§ ABOUT THIS TASK:
Retype, word for word, every line of the records below starting at the one that contains "O 5.156 1.197 7.922" and ending at the one that contains "O 3.324 4.34 10.023"; include both of those lines and nothing more.

§ Records drawn from a dataset:
Relaxed structures: amorphous SiO2/HfO2 with an oxide layer of 50% Al and 50% Sr

Each slab has the added oxide between SiO2 below and HfO2 above. Learned potentials melted, quenched and relaxed it. DFT then relaxed only its middle, for up to 12 steps.

A slab (Al4Hf24O106Si24Sr4), relaxed in r2SCAN:
162
Lattice="10.5 0 0 0 10.5 0 0 0 29" pbc="T T F"
O 7.549 8.555 5.263
O 9.002 6.321 5.444
O 10.416 8.448 5.399
O 5.518 10.246 5.607
O 6.22 2.295 5.794
Si 8.935 7.883 5.804
O 3.552 1.296 5.904
O 8.865 1.651 5.987
O 2.268 9.375 6.016
O 0.997 1.225 6.133
O 2.024 6.709 6.056
O 0.493 4.634 6.202
Si 5.123 1.172 6.284
O 8.237 4.099 6.254
Si 1.264 8.144 6.303
Si 6.49 9.203 6.341
Si 2.34 0.419 6.538
Si 7.66 2.62 6.506
Si 9.44 5.14 6.472
Si 1.809 5.321 6.923
Si 10.136 1.412 6.957
O 3.163 4.462 7.225
O 5.609 8.139 7.197
O 8.773 8.165 7.412
O 7.305 10.165 7.39
O 9.89 0.076 7.836
O 5.156 1.197 7.922
O 9.471 5.821 7.95
O 0.75 8.021 7.852
O 10.246 2.674 7.986
O 2.434 0.303 8.148
O 7.465 2.416 8.11
Si 8.641 9.618 8.114
O 1.423 5.681 8.476
O 5.323 3.706 8.622
Si 4.047 4.688 8.617
O 4.529 6.225 8.628
Si 0.167 6.698 8.648
Si 5.025 7.752 8.673
Si 6.013 2.256 8.819
O 3.753 8.69 9.089
Si 10.308 3.117 9.511
Si 2.92 10.03 9.467
O 6.288 7.827 9.693
O 8.361 9.553 9.675
O 3.324 4.34 10.023
O 10.249 7.075 10.136
O 1.213 2.916 10.2
O 9.115 3.699 10.259
O 1.554 9.888 10.304
O 3.96 0.37 10.36
O 6.108 1.76 10.352
Si 7.286 8.743 10.588
Si 5.346 0.562 11.134
Si 2.347 3.723 11.161
O 6.272 9.774 11.297
O 8.243 7.97 11.607
Si 9.809 7.475 11.69
Si 0.97 10.073 11.813
O 10.211 0.597 11.953
O 3.05 2.513 11.992
O 1.68 4.736 12.161
O 0.462 8.57 12.175
Relaxed point defects in Si3As2Sb (C2/m)

Each is one defect in a periodic cell, named by the atoms that it adds and removes. Nearby atoms may have rearranged, and its site needn't be the most stable one. Unless it was free, the lattice is the bulk crystal's, which may come from another functional.

One interstitial Si atom (As16Sb8Si25, charge +1, atomic moments summing to 0.4 μB), loosely relaxed in r2SCAN+rVV10:
49
Lattice="-8.2868 5.6639 0.177 -2.88 3.7759 9.5254 8.2868 9.4398 -0.177" pbc="T T T"
Sb 2.515 9.337 0.264
Sb 2.502 13.242 0.3
Sb 2.385 5.565 0.35
Si 0.776 7.511 0.836
Si 0.901 11.28 0.792
Si -6.246 7.461 0.927
Si 0.646 3.667 0.968
Si -7.574 5.589 1.057
Si 3.184 9.359 2.778
Si 3.133 13.163 2.817
Si -5.2 7.483 3.036
As -0.264 7.53 3.014
Si -5.16 11.262 3.002
As -0.18 11.254 2.952
As -0.277 15.026 3.086
As -0.344 3.724 3.155
As 4.584 11.273 3.197
As -3.666 13.115 3.32
As -3.741 5.612 3.442
As -3.748 9.356 3.367
Si 0.969 5.624 3.753
Si 1.073 9.384 3.79
Si 1.023 13.149 3.836
Si -7.302 7.495 4.08
Si 4.367 11.264 5.559
Si -3.963 9.406 5.719
Si -3.781 13.168 5.685
Si -4.058 5.549 5.784
As 0.863 9.356 6.15
As 0.753 13.098 6.19
As -7.169 11.279 6.285
As -7.555 7.493 6.436
As -2.584 15.084 6.52
As -2.735 3.737 6.625
As -2.649 11.23 6.565
Si 2.257 11.258 6.58
As -2.902 7.452 6.654
Si -5.854 13.238 6.719
Si -6.158 5.569 6.82
Si -6.014 9.278 6.821
Sb -0.376 6.711 8.027
Si 4.483 13.17 8.61
Si -3.722 11.265 8.725
Si -3.619 15.083 8.704
Si -3.894 7.499 8.87
Sb 2.892 11.218 9.092
Sb -5.312 13.209 9.248
Sb -5.531 5.575 9.34
Sb -5.478 9.474 9.332

One interstitial Si atom (As16Sb8Si25, charge +3, atomic moments summing to 0.5 μB), loosely relaxed in r2SCAN+rVV10:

§ EXERCISE RESULT:
O 5.156 1.197 7.922
O 9.471 5.821 7.95
O 0.75 8.021 7.852
O 10.246 2.674 7.986
O 2.434 0.303 8.148
O 7.465 2.416 8.11
Si 8.641 9.618 8.114
O 1.423 5.681 8.476
O 5.323 3.706 8.622
Si 4.047 4.688 8.617
O 4.529 6.225 8.628
Si 0.167 6.698 8.648
Si 5.025 7.752 8.673
Si 6.013 2.256 8.819
O 3.753 8.69 9.089
Si 10.308 3.117 9.511
Si 2.92 10.03 9.467
O 6.288 7.827 9.693
O 8.361 9.553 9.675
O 3.324 4.34 10.023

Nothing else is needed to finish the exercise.